• _Problem details_
Copy the lines below verbatim. Begin with the first and end with the line containing "Sr 0 3.881 17.04".

• _Dataset_
────────────────
Relaxed structures: Fm-3m Ni(100) on I4/mmm Sr2TiO4(001)

5 cells of Ni(100) on 2 of Sr2TiO4(001), with [031] along [1-10]; the film is strained by +0.1% and +0.1% in the plane and −0.1% along its normal. The learned potential PET-MAD placed the film on the substrate, for up to three pairs of terminations. DFT then relaxed up to 6 Å on each side of the interface, with the rest of the substrate held and the rest of the film rigid, and the same atoms of each slab alone.

The interface (Ni35O24Sr12Ti6), relaxed in r2SCAN+rVV10:
77
Lattice="3.8813 3.8813 0 -3.8813 3.8813 0 0 0 43.2" pbc="T T F"
O -0.007 3.88 6.954
O 3.875 3.88 6.954
Sr -1.936 1.946 7.12
Sr 1.946 1.946 7.12
Ti 0.002 0.004 8.894
O -0.003 1.942 8.906
O -1.944 3.883 8.908
Ti 0.002 3.885 8.894
O 1.937 3.882 8.908
O -0.003 5.823 8.906
Sr -1.939 1.944 10.752
Sr 1.942 1.944 10.752
O -0.005 3.882 10.907
O 3.876 3.882 10.907
O -1.941 1.941 13.22
O 1.941 1.941 13.22
Sr 0 0 13.379
Sr 0 3.881 13.379
Ti -1.941 1.941 15.21
O 0 1.941 15.21
Ti 1.941 1.941 15.21
O -1.941 3.881 15.21
O 1.941 3.881 15.21
O 0 5.822 15.21
Sr 0 0 17.04
Sr 0 3.881 17.04
O -1.941 1.941 17.199
O 1.941 1.941 17.199
O 3.807 3.847 19.519
O 0.049 3.894 19.52
Sr 1.941 1.954 19.673
Sr 1.921 5.791 19.672
O -1.956 3.87 21.389
O -0.014 1.928 21.456
Ti -3.877 3.881 21.506
Ti -0.031 3.857 21.507
O -0.014 5.809 21.543
O 1.925 3.868 21.594
Sr -1.932 5.813 23.296
Sr 1.899 5.801 23.292
O -0.215 3.78 23.488
O -3.71 3.949 23.486
Ni -0.571 3.521 25.464
Ni -3.409 4.171 25.46
Ni 1.55 2.666 26.003
Ni 2.212 5.001 25.999
Ni -0.057 5.783 25.977
Ni -0.061 1.894 27.509
Ni -2.368 2.734 27.5
Ni -1.633 4.934 27.498
Ni 3.088 3.47 27.58
Ni 0.673 4.2 27.581
Ni 1.49 2.66 29.269
Ni -0.846 3.437 29.288
Ni -3.16 4.229 29.287
Ni 2.267 5.006 29.27
Ni -0.063 5.774 29.265
Ni -0.063 1.892 31.002
Ni -2.391 2.669 31.002
Ni 3.042 3.445 31.002
Ni 0.714 4.221 31.002
Ni -1.615 4.997 31.002
Ni 1.49 2.669 32.735
Ni -0.839 3.445 32.735
Ni -3.168 4.221 32.735
Ni 2.266 4.997 32.735
Ni -0.063 5.774 32.735
Ni -0.063 1.892 34.468
Ni -2.391 2.669 34.468
Ni 3.042 3.445 34.468
Ni 0.714 4.221 34.468
Ni -1.615 4.997 34.468
Ni 1.49 2.669 36.201
Ni -0.839 3.445 36.201
Ni -3.168 4.221 36.201
Ni 2.266 4.997 36.201
Ni -0.063 5.774 36.201

The strained slab of Fm-3m Ni(100) alone (Ni35), relaxed in r2SCAN+rVV10:
35
Lattice="3.8813 3.8813 0 -3.8813 3.8813 0 0 0 24" pbc="T T F"
Ni 1.473 2.66 6.846
Ni -0.856 3.436 6.846
Ni -3.184 4.212 6.846
Ni 2.249 4.989 6.846
Ni -0.079 5.765 6.846
Ni -0.079 1.883 8.516
Ni -2.408 2.66 8.516
Ni 3.026 3.436 8.516
Ni 0.697 4.212 8.516
Ni -1.632 4.989 8.516
Ni 1.473 2.66 10.265
Ni -0.856 3.436 10.265
Ni -3.184 4.212 10.265
Ni 2.249 4.989 10.265
Ni -0.079 5.765 10.265
Ni -0.079 1.884 12
Ni -2.408 2.66 12
Ni 3.026 3.436 12
Ni 0.697 4.212 12
Ni -1.632 4.989 12
Ni 1.473 2.66 13.733
Ni -0.856 3.436 13.733
Ni -3.184 4.212 13.733
Ni 2.249 4.989 13.733
Ni -0.079 5.765 13.733
Ni -0.079 1.884 15.466
Ni -2.408 2.66 15.466
Ni 3.026 3.436 15.466
Ni 0.697 4.212 15.466
Ni -1.632 4.989 15.466
Ni 1.473 2.66 17.199
Ni -0.856 3.436 17.199
Ni -3.184 4.212 17.199
Ni 2.249 4.989 17.199
Ni -0.079 5.765 17.199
────────────────
• _Task response_
Relaxed structures: Fm-3m Ni(100) on I4/mmm Sr2TiO4(001)

5 cells of Ni(100) on 2 of Sr2TiO4(001), with [031] along [1-10]; the film is strained by +0.1% and +0.1% in the plane and −0.1% along its normal. The learned potential PET-MAD placed the film on the substrate, for up to three pairs of terminations. DFT then relaxed up to 6 Å on each side of the interface, with the rest of the substrate held and the rest of the film rigid, and the same atoms of each slab alone.

The interface (Ni35O24Sr12Ti6), relaxed in r2SCAN+rVV10:
77
Lattice="3.8813 3.8813 0 -3.8813 3.8813 0 0 0 43.2" pbc="T T F"
O -0.007 3.88 6.954
O 3.875 3.88 6.954
Sr -1.936 1.946 7.12
Sr 1.946 1.946 7.12
Ti 0.002 0.004 8.894
O -0.003 1.942 8.906
O -1.944 3.883 8.908
Ti 0.002 3.885 8.894
O 1.937 3.882 8.908
O -0.003 5.823 8.906
Sr -1.939 1.944 10.752
Sr 1.942 1.944 10.752
O -0.005 3.882 10.907
O 3.876 3.882 10.907
O -1.941 1.941 13.22
O 1.941 1.941 13.22
Sr 0 0 13.379
Sr 0 3.881 13.379
Ti -1.941 1.941 15.21
O 0 1.941 15.21
Ti 1.941 1.941 15.21
O -1.941 3.881 15.21
O 1.941 3.881 15.21
O 0 5.822 15.21
Sr 0 0 17.04
Sr 0 3.881 17.04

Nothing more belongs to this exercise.